What the task requires
Give back exactly the first lines of the entries below, through the line with "non-crystalline S0.53Se0.29Sb0.18 &".
Records for the exercise START
Properties predicted by machine learning

Formula & Functional & Volumetric mass density [g cm⁻³] \\
\hline
non-crystalline Si0.61La0.39O1.8 & an ML model of a learned potential & 4.00 \\
non-crystalline Ge0.39Te0.34Al0.19Sb0.08 & an ML model of a learned potential & 4.95 \\
amorphous Mg53Si47 oxynitride with 37% N & an ML model of a learned potential & 2.82 \\
amorphous Al60Si32La8 oxynitride with 40% N & an ML model of a learned potential & 3.33 \\
amorphous As94Sc6 oxynitride with 12% N & an ML model of a learned potential & 3.77 \\
non-crystalline Ge0.47Se0.33S0.2 & an ML model of a learned potential & 4.20 \\
amorphous Te80La12Y8 oxide & an ML model of a learned potential & 4.87 \\
non-crystalline S0.53Se0.29Sb0.18 & an ML model of a learned potential & 3.62 \\
non-crystalline silicon lanthanum tantalum oxynitride (Si0.54La0.34Ta0.12O1.046N0.563) & an ML model of a learned potential & 4.94 \\
non-crystalline Mg0.6Al0.28Ga0.12O1.2 & an ML model of a learned potential & 3.10 \\
non-crystalline Sb0.61As0.2Si0.19 & an ML model of a learned potential & 5.26 \\
non-crystalline Se0.71Ga0.22Si0.07 & an ML model of a learned potential & 4.15 \\
non-crystalline As0.58Se0.26Te0.16 & an ML model of a learned potential & 4.65 \\
non-crystalline Al0.57Si0.36Ta0.07O1.75 & an ML model of a learned potential & 3.00 \\
non-crystalline As0.36Te0.36Se0.17Si0.11 & an ML model of a learned potential & 4.59 \\
non-crystalline Te0.54Si0.4Ge0.06 & an ML model of a learned potential & 4.20 \\
non-crystalline Sb0.42Ge0.21Se0.19S0.18 & an ML model of a learned potential & 4.96 \\
non-crystalline Si0.56Sc0.23Y0.21O1.78 & an ML model of a learned potential & 3.22 \\
non-crystalline silicon aluminum oxynitride (Si0.92Al0.08O1.084N0.584) & an ML model of a learned potential & 2.61 \\
non-crystalline Sc0.35Y0.27Ti0.26Ge0.12O1.69 & an ML model of a learned potential & 4.38 \\
amorphous Sb54Al36La10 oxynitride with 39% N & an ML model of a learned potential & 4.84 \\
non-crystalline Si0.74Y0.22Sr0.04O1.85 & an ML model of a learned potential & 2.93 \\
amorphous Ge18As28Ga10S44 & an ML model of a learned potential & 3.62 \\
non-crystalline As$_{57}$Te$_{31}$Ge$_{8}$Si$_{4}$ & an ML model of a learned potential & 4.94 \\
non-crystalline Al0.54Sr0.24Ge0.22O1.49 & an ML model of a learned potential & 3.47 \\
non-crystalline strontium silicon scandium oxynitride (Sr0.66Si0.32Sc0.02O0.78N0.367) & an ML model of a learned potential & 4.04 \\
non-crystalline Al0.38Mg0.36Si0.26O1.45 & an ML model of a learned potential & 2.71 \\
non-crystalline Se0.44Ge0.21Si0.2S0.15 & an ML model of a learned potential & 3.40 \\
non-crystalline S0.37As0.27Se0.26P0.1 & an ML model of a learned potential & 3.33 \\
non-crystalline Al0.57Sr0.28Si0.15O1.44 & an ML model of a learned potential & 3.27 \\
non-crystalline Ge0.44Se0.21Te0.21Si0.14 & an ML model of a learned potential & 4.57 \\
non-crystalline lanthanum silicon oxynitride (La0.72Si0.28O0.943N0.465) & an ML model of a learned potential & 5.51 \\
Records for the exercise END
Solved exercise
Properties predicted by machine learning

Formula & Functional & Volumetric mass density [g cm⁻³] \\
\hline
non-crystalline Si0.61La0.39O1.8 & an ML model of a learned potential & 4.00 \\
non-crystalline Ge0.39Te0.34Al0.19Sb0.08 & an ML model of a learned potential & 4.95 \\
amorphous Mg53Si47 oxynitride with 37% N & an ML model of a learned potential & 2.82 \\
amorphous Al60Si32La8 oxynitride with 40% N & an ML model of a learned potential & 3.33 \\
amorphous As94Sc6 oxynitride with 12% N & an ML model of a learned potential & 3.77 \\
non-crystalline Ge0.47Se0.33S0.2 & an ML model of a learned potential & 4.20 \\
amorphous Te80La12Y8 oxide & an ML model of a learned potential & 4.87 \\
non-crystalline S0.53Se0.29Sb0.18 & an ML model of a learned potential & 3.62 \\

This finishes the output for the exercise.